**Assignment**
Your answer should be one number: how many lines of the data include the string "RPBE"?
*** Extracted entries ***
{"formula": "hexagonal wurtzite AlN containing scandium on 16.7% of cation sites, arranged as whole columns along [0001]", "case": "no applied stress or strain, Al40Sc8N48 cell, mono-domain", "xc": "HSE", "elastic constant C11 [GPa]": 355, "elastic constant C12 [GPa]": 150, "elastic constant C13 [GPa]": 123, "elastic constant C33 [GPa]": 296, "elastic constant C44 [GPa]": 113}
{"formula": "BH2Cl/Ni(111) adsorption system", "xc": "RPBE//rev-vdW-DF2", "remark": "the same calculation in rev-vdW-DF2 missed its lab check", "adsorption energy (negative if bound) [eV]": -1.05, "formation energy (against BH3(g), HCl(g) and H2(g)) [eV]": -1.93}
{"formula": "gaseous GaH(OMe)2⁺", "case": "doublet, rearranged, cation of: hydridodimethoxogallium", "xc": "ωB97X-D3(BJ)", "shortest Ga-H distance [Å]": 1.517, "shortest Ga-O distance [Å]": 1.747}
{"formula": "TiAl", "sg": "No. 123", "case": "indices refer to the four-atom unit cell", "xc": "RPBE on rescaled r2SCAN geometries", "remark": "not checked against measurements", "bulk ballistic conductance per area at 300 K (along [100]) [×10¹⁵ S/m²]": 0.849}
{"formula": "cleavage of chlorine from surface-bound SiClF, with SiF and Cl both staying adsorbed, on C54-TiSi2(111) terminated by silicon", "xc": "rev-vdW-DF2", "remark": "the saddle has no imaginary mode on a rigid slab; the surface itself rearranges", "Si-Cl distance in the transition state (breaking bond) [Å]": 2.48, "net Bader charge on the adsorbate in the transition state [e]": -0.66, "zero-point correction to the forward barrier [eV]": -0.02}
*** End of Extracted entries ***
**Task result**
2